What you need to do →
Using the entries below, write out the line with "in HSE06 (starting", the line with "energy of atomic", and every line in between, exactly as each is written.

### Entries provided

{"compound": "Al5GaY2 (100) surface", "space_group": "Amm2, No. 38", "method": "ML-RPBE", "OH adsorption energy (RPBE) [eV]": -1.32}
{"compound": "AlMo2Si3 (001) surface", "space_group": "P4mm, No. 99", "method": "ML-RPBE", "RPBE ΔE_ads(*O) [eV]": -1.03}
{"compound": "CaMgZr2O6", "space_group": "P-1", "system": "(104) surface", "method": "an ML model of the study of adsorption in HSE06+D4 (starting from r2SCAN+rVV10's structures)", "S adsorption energy (HSE06+D4) [eV]": 0.56}
{"compound": "Co7NbP24 (01-12) surface", "space_group": "R-3, No. 148", "method": "ML-RPBE", "RPBE ΔE_ads(*H) [eV]": -0.34}
{"compound": "AcGeSn (001) surface", "space_group": "Imma, No. 74", "method": "an ML model of the study of adsorption in HSE06 (starting from r2SCAN's structures)", "HSE06 adsorption energy of F [eV]": -1.53}
{"compound": "KGeNbO5", "space_group": "Pna21", "system": "(110) surface", "method": "ML-r2SCAN", "DFT-r2SCAN adsorption energy of atomic hydrogen [eV]": 0.05}
{"compound": "Ac2AlP3Pt7 (116) surface", "space_group": "I-4m2, No. 119", "method": "an ML model of the study of adsorption in HSE06+D4 (starting from r2SCAN's structures)", "CO adsorption energy (HSE06+D4) [eV]": -1.67}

######

Response for this exercise →
{"compound": "AcGeSn (001) surface", "space_group": "Imma, No. 74", "method": "an ML model of the study of adsorption in HSE06 (starting from r2SCAN's structures)", "HSE06 adsorption energy of F [eV]": -1.53}
{"compound": "KGeNbO5", "space_group": "Pna21", "system": "(110) surface", "method": "ML-r2SCAN", "DFT-r2SCAN adsorption energy of atomic hydrogen [eV]": 0.05}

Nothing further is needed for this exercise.